> Work required:
Give the number of lines in this listing that contain "made", with no other words.

> Records supplied:
──────────────────────────────
Approximate values from a learned model for possibly hypothetical materials.

AuZnZr in P6_3/mmc
functional: ML-r²SCAN
average interband contribution to Im(ε) in the 800–2500 nm range: 30

Ga3Pt12V in P4/mmm
functional: ML-r²SCAN
average interband contribution to Im(ε) in the 800–2500 nm range: 38

Rh2SrB2 in I4/mmm
functional: ML-r²SCAN
average interband contribution to Im(ε) in the 800–2500 nm range: 19

Th6FeSb2 in P-62m
functional: ML-r2SCAN+rVV10
average interband contribution to Im(ε) in the 800–2500 nm range: 54

Pd2Ca4Ba in Ima2
functional: ML-r²SCAN
average interband contribution to Im(ε) in the 800–2500 nm range: 35

Sn4Y10C3 in I4/mmm
functional: ML-r²SCAN
average interband contribution to Im(ε) in the 800–2500 nm range: 15

Ti3NbInRu2 in Cm
functional: ML-r²SCAN
average interband contribution to Im(ε) in the 800–2500 nm range: 42

HfMn13FeCo3Ru9 in P4/nmm
functional: ML-r²SCAN
average interband contribution to Im(ε) in the 800–2500 nm range: 43

In9Bi3Ca in C2/m
functional: ML-r²SCAN
average interband contribution to Im(ε) in the 800–2500 nm range: 79

HfTi8Al3SiSn2 in Pm
functional: ML-r²SCAN
average interband contribution to Im(ε) in the 800–2500 nm range: 35

Ag6Cu18Al15Mg in C2/m
functional: ML-r²SCAN
average interband contribution to Im(ε) in the 800–2500 nm range: 38

YbRh in Pm-3m
functional: ML-r²SCAN
average interband contribution to Im(ε) in the 800–2500 nm range: 34

Ga2Zn3Y3 in Cmcm
functional: ML-r²SCAN
average interband contribution to Im(ε) in the 800–2500 nm range: 39

Ru3Ni9ZnTi32Mg3 in Pmm2
functional: ML-r²SCAN
average interband contribution to Im(ε) in the 800–2500 nm range: 47

In3Al4Nb8 in P-3m1
functional: ML-r²SCAN
average interband contribution to Im(ε) in the 800–2500 nm range: 40

Hf4RhPd3 in Pm
functional: ML-r²SCAN
average interband contribution to Im(ε) in the 800–2500 nm range: 37

VTaGeC in P6_3mc
functional: ML-r²SCAN
average interband contribution to Im(ε) in the 800–2500 nm range: 40

Zn4CuNi2 in I4/mmm
functional: ML-r²SCAN
average interband contribution to Im(ε) in the 800–2500 nm range: 35

Au5Sr in P6/mmm
functional: ML-r²SCAN
average interband contribution to Im(ε) in the 800–2500 nm range: 17

AuPb7GaTi4C4 in P2/m
functional: ML-r²SCAN
average interband contribution to Im(ε) in the 800–2500 nm range: 37

Os15Al11Ta9Sr in P-6
functional: ML-r²SCAN
average interband contribution to Im(ε) in the 800–2500 nm range: 18

TcScGe in P-62m
functional: ML-r²SCAN
average interband contribution to Im(ε) in the 800–2500 nm range: 24

FeZn3Pt2 in Cmmm
functional: ML-r²SCAN
average interband contribution to Im(ε) in the 800–2500 nm range: 39

Co2ReHf3 in P4/mmm
functional: ML-r²SCAN
average interband contribution to Im(ε) in the 800–2500 nm range: 25

Y3Mg3Pt2Al in Pmn21
functional: ML-r²SCAN
average interband contribution to Im(ε) in the 800–2500 nm range: 37

Y3AgIr2In3 in P-62m
functional: ML-r²SCAN
average interband contribution to Im(ε) in the 800–2500 nm range: 34

Sc4AlSiN2 in P-6m2
functional: ML-r²SCAN
average interband contribution to Im(ε) in the 800–2500 nm range: 23

Au2Pd2Ca3Sr3Ba2 in Fmm2
functional: ML-r2SCAN+rVV10
average interband contribution to Im(ε) in the 800–2500 nm range: 33

InAuMgSc in F-43m
functional: ML-r²SCAN
average interband contribution to Im(ε) in the 800–2500 nm range: 27

Cu7Ni5Y in Imm2
functional: ML-r²SCAN
average interband contribution to Im(ε) in the 800–2500 nm range: 46

Zn2PdHf3 in P6/mmm
functional: ML-r²SCAN
average interband contribution to Im(ε) in the 800–2500 nm range: 40

Y5CS5 in C2/m
functional: ML-r²SCAN
average interband contribution to Im(ε) in the 800–2500 nm range: 1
Estimates, from a fitted model

ML-estimated Debye characteristic temperature [K]
Pb0.03Sn0.97O2: 540
Ir2PrB2C: 350
MnPtCa: 240
Al2Bi34Na3O64 [R-3]: 240
HoPd2In [Fm-3m]: 230
Mn5Ti3Sr: 360
TiSi3Te2O14: 490
Sc2P: 490
Pb4Pd [Cmcm]: 130
Rb5Na2Fe2GeP5: 220
InNa3: 180
DyGa2C2: 460
Nb0.7V0.3C: 810
Fe2Ge: 360
TaSe1.41Te0.59: 170
K2Cr3P3: 280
Output of a DFT surrogate (not calculations).

Formula, Symmetry, System, Functional, Remark, Result
Cu3 Sc2 Zn2, Fmmm, -, ML-r2SCAN, -, plasma frequency 4.30 eV
BL SnOS, -, -, ML-r2SCAN+rVV10, this method failed a lab check, ideal work of separation 0.273 J/m^2
Bi6 La1 Pt4, C2/c, -, ML-r2SCAN, -, formation energy -0.46 eV atom⁻¹
a-HfO2 with a crystalline NiAuN2 metal gate, -, -, ML-r2SCAN, a learned potential made the glass; this method failed a lab check, effective work function (EWF) 4.55 eV
Pnna SnWO4(010) on Fd-3m CoCr2O4(111), -, -, ML-r2SCAN+rVV10, this method failed a lab check, work of separation W_sep 1.15 J/m^2
Cu4 Y5 Zr1, P4/mmm, (104) surface, ML-PBEsol, -, WF 3.37 eV
Ag1 Ni1 Zr1, Cmcm, (111) surface, ML-r2SCAN, -, WF 3.93 eV
Si0.9La0.1O0.549N0.934 glass, -, -, ML-r2SCAN+rVV10, a learned potential made the glass, density (d) 3.32 g/cc
Hf2Zr3Fe5P3Pt2, C2, (001) surface, ML-r2SCAN, -, surface energy per unit area 2.07 J/m^2
NbPdGe, Pnma, -, ML-r2SCAN, -, predicted band gap Eg 0.00 eV
Ir1 Mo2 Zn1, P63/mmc, -, ML-r2SCAN+rVV10, -, predicted band gap Eg 0.00 eV
KCoRhF6, Imma, -, ML-r2SCAN+U, -, electron effective mass m* 3.2 m_0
──────────────────────────────
> Expected answer:
2